■ What is needed: Use the entries below and reproduce exactly the lines from the one containing "Al 5.691 10.527 17.896" down to the one containing "O 7.566 8.227 19.483", both of them included.

■ Dataset:
Mo 3.596 7.207 0.188
Mo -0.43 9.523 2.138
Mo 7.294 10.126 2.128
Mo 2.967 0.673 2.215
Mo 7.97 1.978 2.218
Mo 2.706 3.4 2.172
Mo 0.031 4.04 2.246
Mo 7.723 4.745 2.193
Mo 2.46 6.102 2.226
Mo -0.195 6.84 2.229
Mo 7.481 7.48 2.173
Mo 4.868 8.127 2.2
Mo 0.317 1.355 2.252
Mo 5.339 2.683 2.264
Mo 5.095 5.409 2.256
Mo 2.185 8.834 2.281
Mo 4.65 10.787 2.257
Mo 9.428 0.328 4.425
Mo 1.513 2.354 4.444
Mo 6.317 6.447 4.419
Mo 1.025 7.804 4.425
Mo 8.689 8.495 4.435
Mo 0.781 10.504 4.449
Mo 6.827 0.985 4.464
Mo 4.157 1.675 4.469
Mo 9.188 3.067 4.46
Mo 6.566 3.699 4.475
Mo 3.908 4.408 4.463
Mo 1.259 5.098 4.453
Mo 8.935 5.769 4.459
Mo 3.672 7.129 4.475
Mo 6.076 9.164 4.472
Mo 3.443 9.834 4.464
Mo 0.313 1.317 6.645
Mo -0.407 9.512 6.608
Mo 2.977 0.636 6.717
Mo 8.007 1.978 6.726
Mo 5.383 2.659 6.672
Mo 2.697 3.368 6.661
Mo 0.049 4.034 6.671
Mo 7.718 4.742 6.677
Mo 5.08 5.385 6.652
Mo 2.444 6.057 6.701
Mo -0.201 6.786 6.677
Mo 7.521 7.476 6.661
Mo 4.884 8.091 6.71
Mo 2.252 8.793 6.71
Mo 7.285 10.166 6.751
Mo 4.679 10.796 6.795
Mo 4.163 1.629 8.844
Mo 9.206 3.092 8.759
Mo 9.005 5.791 8.845
Mo 6.16 6.239 8.8
Mo 1.027 7.891 8.798
Mo 9.575 0.27 8.9
Mo 1.498 2.348 8.897
Mo 3.982 4.218 8.857
Mo 1.25 5.137 8.876
Mo 8.861 8.515 8.867
Mo 0.847 10.49 8.88
Mo 6.618 3.563 8.952
Mo 6.089 8.873 8.988
Mo 3.557 9.691 8.967
Mo 6.788 0.977 9.071
Mo 3.639 7.115 9.056
H 8.395 4.309 9.863
O 7.409 7.498 10.07
O 2.586 1.111 10.192
O 2.269 3.861 10.226
O 4.597 5.708 10.25
O 6.963 10.436 10.229
O 4.983 0.372 10.264
O -0.087 2.123 10.286
O 1.824 6.651 10.255
O 4.566 8.518 10.553
O 6.445 4.19 10.979
Al 0.27 6.711 11.355
Al 3.687 0.42 11.6
O 7.208 1.53 11.644
Al 2.705 3.297 11.814
Al 5.254 5.184 11.849
Al 7.58 7.283 11.827
Al 8.1 0.071 11.965
O 8.933 6.203 12.004
Al -0.114 2.204 12.054
Al 7.282 3.153 12.115
O 3.97 2.112 12.152
O 0.448 8.296 12.151
O 9.835 0.49 12.3
O 5.911 6.806 12.324
O 8.017 8.931 12.35
Al 4.608 8.178 12.408
O 1.281 10.549 12.412
O 8.995 3.427 12.516
Al -0.408 9.87 12.518
O 3.631 4.652 12.613
O 0.868 5.57 12.644
O 3.674 9.969 12.638
O 3.051 7.371 12.727
O 1.379 2.783 12.878
Al 2.022 8.914 12.856
O 6.029 3.878 13.34
Al 9.568 4.957 13.32
Al 2.457 5.833 13.371
Al 4.664 2.681 13.671
O 6.562 10.558 13.653
Al 7.765 9.342 14.092
Al 4.761 10.48 14.106
O 5.042 8.605 14.164
O 5.589 1.387 14.316
O -0.827 9.666 14.315
O 8.136 5.422 14.353
O 1.733 8.686 14.562
Al 1.714 3.257 14.744
O 0.055 4.129 14.783
O 3.359 2.529 14.867
Al 6.756 4.385 14.92
O 2.232 5.134 14.995
O 7.405 7.966 15.066
O 7.975 3.115 15.428
O -0.195 6.986 15.416
Al 0.163 8.756 15.494
Al 8.4 6.612 15.591
O 3.69 10.51 15.6
O 5.897 5.881 15.663
Al 5.616 7.741 15.658
Al 2.836 9.051 15.893
Al 4.678 1.514 15.978
O 5.547 3.413 16.106
Al 0.799 5.621 16.096
O 0.949 2.357 16.209
Al 9.595 3.213 16.238
O 3.898 7.732 16.352
O 1.371 9.315 16.827
Al 7.103 2.669 16.915
O 6.33 9.137 17.006
O 9.21 9.148 17.006
O 6.168 1.157 17.086
O -0.446 4.754 17.142
Al 5.57 4.979 17.24
O 8.097 6.678 17.316
O 1.708 6.434 17.432
O 3.473 1.407 17.467
O 8.761 2.16 17.575
Al 1.735 1.745 17.656
Al 7.778 8.372 17.684
O 7.119 4.264 17.81
Al 3.562 6.72 17.773
O 3.853 4.844 17.91
Al 5.691 10.527 17.896
Al 0.201 9.606 18.03
O 5.422 6.66 18.116
Al 8.677 5.274 18.491
O 1.154 0.362 18.621
O 4.184 9.935 18.578
Al 4.16 0.515 18.843
O 1.67 3.01 18.922
Al 1.127 6.855 19.069
Al 2.96 4.185 19.248
O 7.562 0.342 19.29
Al 8.477 1.963 19.312
O 2.95 7.603 19.269
O -0.531 6.414 19.479
O 7.566 8.227 19.483
O 0.324 8.605 19.455
Al 6.265 6.882 19.633
O 9.261 3.816 19.697
O 7.458 5.677 19.913
O 2.183 10.368 19.895
O 5.112 1.366 19.976
O 2.036 5.503 20.03
Al 3.389 9.114 20.149
Al 0.434 3.065 20.188
O 9.957 1.446 20.319
O 7.159 2.756 20.276
Al 9.165 7.909 20.39
Al 1.501 -0.17 20.456
O 3.797 3.523 20.649
Al 6.483 0.402 20.789
O 4.915 6.645 20.752
Al 7.739 4.31 20.934
Al 5.455 2.812 21.037
Al 3.147 6.557 20.975
O 4.76 9.651 21.152
O -0.866 9.808 21.28
O 2.597 8.105 21.679
Al 9.502 0.487 21.832
O 1.967 0.786 21.824
O 1.102 3.54 21.793
O 6.106 4.392 21.864
O 6.92 10.571 21.928
O 6.043 1.536 22.205
Al 2.888 3.791 22.211
O 9.064 7.531 22.182
O 8.871 4.707 22.279
O 3.438 5.484 22.415
Al 5.31 5.916 22.422
O 8.922 2.109 22.454
Al 5.873 9.197 22.46
O 6.263 7.488 22.669
Al -0.361 3.462 22.829
Al -1.002 9.145 23.135
Al 2.984 0.868 23.206
Al 7.384 1.926 23.228
O 3.657 2.56 23.211
Al 8.918 6.134 23.282
Al 2.202 8.528 23.343
O -0.136 0.113 23.483
O 2.829 10.162 23.662
O 0.503 8.555 23.873
O 5.345 9.218 24.168
O 7.12 3.298 24.303
O 0.03 5.77 24.277
O 5.148 5.899 24.319
O 7.917 8.974 24.33
O 0.142 3.009 24.411
O 7.604 6.129 24.434
O 7.385 0.838 24.608
O 2.508 7.285 24.598
Al 6.593 7.676 24.552
Al 0.473 1.245 24.744
O 2.203 1.293 24.758
O 2.563 4.305 24.856
Al 6.453 4.788 25.045
Al 3.492 5.845 25.041
Al 4.122 10.256 24.95
Al 3.541 2.652 25.155
Al 0.69 7.245 25.205
Al 7.523 10.491 25.243
O 4.847 1.122 25.287
Al 0.824 4.437 25.353
Al 6.3 2.139 25.478
O 5.119 3.559 25.688
O 9.901 0.413 25.996
O 6.583 7.716 26.448
O 1.19 5.951 26.45
O -0.368 8.06 26.46
O 4.128 9.427 26.495
O 7.026 4.964 26.803
O 4.062 5.861 26.757
O 7.292 2.287 26.944
O 0.36 3.46 26.854
O 6.762 10.387 26.909
O 2.988 2.616 26.956
Mo 8.379 7.894 27.879
Mo 5.879 6.331 27.964
Mo 5.678 8.902 27.978
Mo 9.384 0.233 28.077
Mo 3.825 4.207 28.157
Mo 0.694 7.502 28.162

A periodic cell (Al66HMo80O112), relaxed in r2SCAN:
259
Lattice="10.3305 0 0 -0.961 10.8722 0 -0.2995 -0.2662 28.168" pbc="T T T"
Mo 1.641 2.382 0
Mo 9.404 2.897 0.017
Mo 6.536 3.769 0.033
Mo 8.817 5.753 0.026
Mo 6.904 1.049 0.111
Mo 4.275 1.613 0.102
Mo 1.087 5.21 0.103
Mo 3.446 9.842 0.058
Mo 0.858 10.538 0.1
Mo 3.588 7.164 0.191
Mo -0.436 9.478 2.125
Mo 7.293 10.083 2.119
Mo 2.961 0.629 2.201
Mo 0.314 1.315 2.246
Mo 7.966 1.936 2.205
Mo 2.705 3.358 2.161
Mo 0.033 3.996 2.243
Mo 7.719 4.704 2.187
Mo 2.462 6.06 2.225
Mo -0.198 6.794 2.228
Mo 7.475 7.437 2.167
Mo 4.869 8.086 2.2
Mo 4.639 10.747 2.25
Mo 5.33 2.643 2.255
Mo 5.089 5.368 2.254
Mo 2.178 8.789 2.282
Mo 9.421 0.273 4.399
Mo 6.82 0.934 4.444
Mo 1.509 2.3 4.442
Mo 9.181 3.017 4.445
Mo 1.257 5.039 4.449
Mo 6.313 6.395 4.425
Mo 1.018 7.757 4.41
Mo 8.685 8.444 4.43
Mo 0.769 10.456 4.444
Mo 4.139 1.633 4.468
Mo 6.559 3.655 4.459
Mo 3.907 4.365 4.462
Mo 8.927 5.724 4.45
Mo 3.665 7.081 4.479
Mo 6.062 9.105 4.463
Mo 3.432 9.787 4.458
Mo 0.304 1.266 6.64
Mo 0.037 3.973 6.645
Mo -0.407 9.445 6.585
Mo 2.954 0.589 6.712
Mo 7.975 1.918 6.667
Mo 5.373 2.61 6.656
Mo 2.671 3.32 6.698
Mo 7.726 4.668 6.671
Mo 5.088 5.334 6.662
Mo 2.45 6.013 6.685
Mo -0.198 6.711 6.67
Mo 7.509 7.411 6.679
Mo 4.883 8.043 6.721
Mo 2.242 8.749 6.702
Mo 7.273 10.115 6.718
Mo 4.654 10.753 6.778
Mo 9.166 2.994 8.727
Mo 9.419 0.102 8.8
Mo 4.127 1.611 8.829
Mo 4.071 4.205 8.827
Mo 9.07 5.65 8.836
Mo 6.296 6.189 8.838
Mo 1.035 7.839 8.792
Mo 8.842 8.349 8.847
Mo 1.408 2.268 8.889
Mo 6.658 3.546 8.927
Mo 1.28 5.119 8.877
Mo 0.75 10.465 8.877
Mo 6.742 0.95 9.025
Mo 6.077 8.885 9.009
Mo 3.534 9.669 8.95
Mo 3.665 7.111 9.058
O 7.326 7.59 10.127
O 2.541 1.083 10.18
O 2.37 3.84 10.181
O 4.625 5.714 10.244
O 4.951 0.369 10.254
O 1.853 6.621 10.258
O 6.896 10.468 10.256
H 0.025 3.76 10.532
O 4.555 8.511 10.541
O 0.053 2.748 10.588
O 6.577 4.321 10.957
Al 0.278 6.7 11.332
Al 3.66 0.433 11.585
O 7.192 1.633 11.666
Al 2.703 3.334 11.815
Al 5.287 5.219 11.841
Al 8.079 0.181 11.942
Al 7.593 7.307 11.853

■ Output for this exercise:
Al 5.691 10.527 17.896
Al 0.201 9.606 18.03
O 5.422 6.66 18.116
Al 8.677 5.274 18.491
O 1.154 0.362 18.621
O 4.184 9.935 18.578
Al 4.16 0.515 18.843
O 1.67 3.01 18.922
Al 1.127 6.855 19.069
Al 2.96 4.185 19.248
O 7.562 0.342 19.29
Al 8.477 1.963 19.312
O 2.95 7.603 19.269
O -0.531 6.414 19.479
O 7.566 8.227 19.483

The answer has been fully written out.